WHAT NEEDS TO BE DONE. How do the records below read from their first line through the line containing "is 6.0 kJ/mol."? Write those lines out exactly.

[RECORDS FOR THE EXERCISE Boundary: Start]

Computed values

We ran PW6B95-D3(BJ)//ωB97X-D3(BJ) on the gas-phase abstraction ScBr3 + H → ScBr2 + HBr (remark: the same calculation in ωB97M-V missed its lab check on activation energies; the saddle lies below the separated products) and found that its activation enthalpy at 298 K (from separated reactants, doublet path) is 6.0 kJ/mol.
We ran PW6B95-D3(BJ)//ωB97X-D3(BJ) on the gas-phase abstraction Ru(EtCp)2 + OH → Ru(cyclo[C(CH2CH2)CHCHCHCH])(EtCp) + H2O (remark: the same calculation in ωB97M-V missed its lab check on activation energies) and found that its activation enthalpy at 298 K (from separated reactants, doublet path) is -18.3 kJ/mol.
We ran r²SCAN-D4//PBE0-D3(BJ) on the gas-phase reaction AlH2(iBu) → AlH + isobutane (remark: not checked against measurements) and found that its activation enthalpy at 298 K (one step) is 275.5 kJ/mol.
We ran CCSD(T)//ωB97X-D3(BJ) on GeCl4 + Si2H6 → GeCl3SiH3 + SiH3Cl (silylation, gas phase) (remark: not checked against measurements; its basis overbinds saddles with such heavy atoms, so the barrier is probably too low) and found that its activation enthalpy at 298 K (from separated reactants, singlet path) is 236.1 kJ/mol.
When the gas-phase silylation HfCl4 + SiH2Cl2 → Hf(SiHCl2)Cl3 + HCl is calculated with r²SCAN-D4//ωB97X-D3(BJ) (remark: not checked against measurements; the saddle lies below the separated products), the activation enthalpy at 298 K (from separated reactants, singlet path) is 181.7 kJ/mol.
We ran ωB97M(2)//PBE0-D3(BJ) on the gas-phase reaction GaI3 + H2S → GaI2(SH) + HI (remark: not checked against measurements; the barrier from the reactants' complex may be much higher) and found that its activation enthalpy at 298 K (one step, from separated reactants) is 40.6 kJ/mol.
When the gas-phase reaction CH3C(CH2)OH → CH3CCH + H2O is calculated with CCSD(T)//PBE0-D3(BJ) (remark: the same calculation in ωB97M-V missed its lab check on main-group barriers), the activation enthalpy at 298 K (one step) is 331.4 kJ/mol.
We ran PW6B95-D3(BJ)//ωB97X-D3(BJ) on the gas-phase oxidative addition RhCp + H2O → RhHCp(OH) (remark: the same calculation in ωB97M-V missed its lab check on activation energies) and found that its activation enthalpy at 298 K (from separated reactants, singlet path) is 33.2 kJ/mol.
When the gas-phase reaction Mo(MeCp)(CO)(NO) + B(OH)(OSiH3)2 → MoH(OB(OSiH3)2)(MeCp)(CO)(NO) (second reactant: a molecular model of boron's hydroxyl; surface modeled: silica) is calculated with r²SCAN-D4//ωB97X-D3(BJ) (remark: not checked against measurements), the activation enthalpy at 298 K (from separated reactants, singlet path) is -34.5 kJ/mol.
We ran ωB97M-V//ωB97X-D3(BJ) on the gas-phase reaction CoCp2 + Si(OH)4 → Co(OSi(OH)3)Cp + CpH (second reactant: a molecular model of a silanol, in a model with no Si-H; surface modeled: silica) (remark: not checked against measurements; the saddle lies below the separated products) and found that its activation enthalpy at 298 K (from separated reactants, quartet path) is 50.3 kJ/mol.
When the protonolysis reaction MoOCl4(g) + HI(g) → MoOCl3I(g) + HCl(g) is calculated with CCSD(T)//ωB97X-D3(BJ) (remark: the same calculation in ωB97M-V missed its lab check on activation energies; its basis overbinds saddles with such heavy atoms, so the barrier is probably too low), the activation enthalpy at 298 K (from separated reactants, singlet path) is 42.2 kJ/mol.
We ran ωB97M-V//ωB97X-D3(BJ) on the gas-phase reaction HfCpCl3 + Si(OCH3)(OSiH3)3 → Hf(CH3O)Cl3 + Si(OSiH3)3(cyclo[CHCHCHCHCH]) (second reactant: a molecular model of a methoxy group; surface modeled: silica) (remark: not checked against measurements; another of the model's groups binds in the highest saddle, which may lie too low) and found that its activation enthalpy at 298 K (from separated reactants, singlet path) is 144.5 kJ/mol.
When the gas-phase reaction HCl + cyclo[OSiH2OSiH2OSiH2OSiH2] → HOSiH2OSiH2OSiH2OSiH2Cl (second reactant: a molecular model of a siloxane ring of four Si; surface modeled: silica) is calculated with PW6B95-D3(BJ)//ωB97X-D3(BJ) (remark: not checked against measurements; part of the path wasn't followed, so the barrier may be higher), the activation enthalpy at 298 K (from separated reactants, singlet path) is 76.3 kJ/mol.
When the gas-phase silylation Nb(CH3)3Cl2 + SiH4 → Nb(SiH3)(CH3)3Cl + HCl is calculated with ωB97M-V//ωB97X-D3(BJ) (remark: not checked against measurements), the activation enthalpy at 298 K (from separated reactants, singlet path) is 168.7 kJ/mol.
We ran PBE0-D3(BJ)//ωB97X-D3(BJ) on the gas-phase abstraction Ru(EtCp)(dmpd) + OH → Ru(CH3C(CH2)CHC(CH2)CH2)(EtCp) + H2O (dmpd: 2,4-dimethylpentadienyl) (remark: the same calculation in ωB97M-V missed its lab check on activation energies; part of the path wasn't followed, so the barrier may be higher) and found that its activation enthalpy at 298 K (from separated reactants, doublet path) is -21.0 kJ/mol.
We ran CCSD(T)//ωB97X-D3(BJ) on the oxidative addition reaction PtCl2(CO)2 + SiH2Cl2 → Pt(SiH2Cl)Cl3(CO)2 in the gas phase (remark: the same calculation in ωB97M-V missed its lab check on activation energies; part of the path wasn't followed, so the barrier may be higher; its basis overbinds saddles with such heavy atoms, so the barrier is probably too low) and found that its activation enthalpy at 298 K (from separated reactants, singlet path) is 189.8 kJ/mol.
We ran CCSD(T)//ωB97X-D3(BJ) on the protonolysis reaction TaF5(g) + HCOOH(g) → Ta(HCOO)F4(g) + HF(g) (remark: the same calculation in ωB97M-V missed its lab check on activation energies; the saddle lies below the separated products; its basis overbinds saddles with such heavy atoms, so the barrier is probably too low) and found that its activation enthalpy at 298 K (from separated reactants, singlet path) is -18.9 kJ/mol.
When the gas-phase reaction MoMe6 + NH3 → MoMe5(NH2) + CH4 is calculated with CCSD(T)//PBE0-D3(BJ) (remark: not checked against measurements; the barrier from the reactants' complex may be much higher), the activation enthalpy at 298 K (one step, from separated reactants) is 76.6 kJ/mol.
When the gas-phase reaction SiHMe(OEt)2 + NH3 → SiH(NH2)(OEt)2 + CH4 is calculated with ωB97M-V//PBE0-D3(BJ) (remark: not checked against measurements; the barrier from the reactants' complex may be much higher), the activation enthalpy at 298 K (one step, from separated reactants) is 195.7 kJ/mol, the Gibbs energy of activation at 298 K and 1 bar (one step, from separated reactants) is 247 kJ/mol, the Gibbs energy of activation at 500 K and 1 bar (one step, from separated reactants) is 282 kJ/mol and the Gibbs energy of activation at 700 K and 1 bar (one step, from separated reactants) is 316 kJ/mol.
When the gas-phase reaction Ta(NtBu)(OiPr)3 → Ta(NtBu)H(OiPr)2 + Me2CO is calculated with PBE0-D3(BJ) (remark: not checked against measurements; the saddle lies below the separated products), the activation enthalpy at 298 K (one step) is 191.2 kJ/mol and the activation entropy at 298 K and 1 bar (one step) is 8 J/(mol K).
We ran ωB97M(2)//PBE0-D3(BJ) on the gas-phase reaction SnEt2 → SnHEt + C2H4 (remark: not checked against measurements; the saddle lies below the separated products) and found that its activation enthalpy at 298 K (one step) is 85.4 kJ/mol.
When the gas-phase silylation TiCpCl3 + Si2H6 → Ti(SiH3)CpCl2 + SiH3Cl is calculated with r²SCAN-D4//ωB97X-D3(BJ) (remark: not checked against measurements), the activation enthalpy at 298 K (from separated reactants, singlet path) is 193.3 kJ/mol.
When the gas-phase reaction TaCl4(NHiPr) → TaHCl4 + HN=CMe2 is calculated with r²SCAN-D4//PBE0-D3(BJ) (remark: not checked against measurements; the saddle lies below the separated products), the activation enthalpy at 298 K (one step) is 148.2 kJ/mol.
We ran r²SCAN-D4//ωB97X-D3(BJ) on the gas-phase reaction RuO4 + Si(OH)(OSiH3)3 → RuO3(OSi(OSiH3)3)(OH) (second reactant: a molecular model of a lone silanol; surface modeled: silica) (remark: not checked against measurements) and found that its activation enthalpy at 298 K (from separated reactants, singlet path) is 95.0 kJ/mol.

[RECORDS FOR THE EXERCISE Boundary: End]

ANSWER SPACE.
Computed values

We ran PW6B95-D3(BJ)//ωB97X-D3(BJ) on the gas-phase abstraction ScBr3 + H → ScBr2 + HBr (remark: the same calculation in ωB97M-V missed its lab check on activation energies; the saddle lies below the separated products) and found that its activation enthalpy at 298 K (from separated reactants, doublet path) is 6.0 kJ/mol.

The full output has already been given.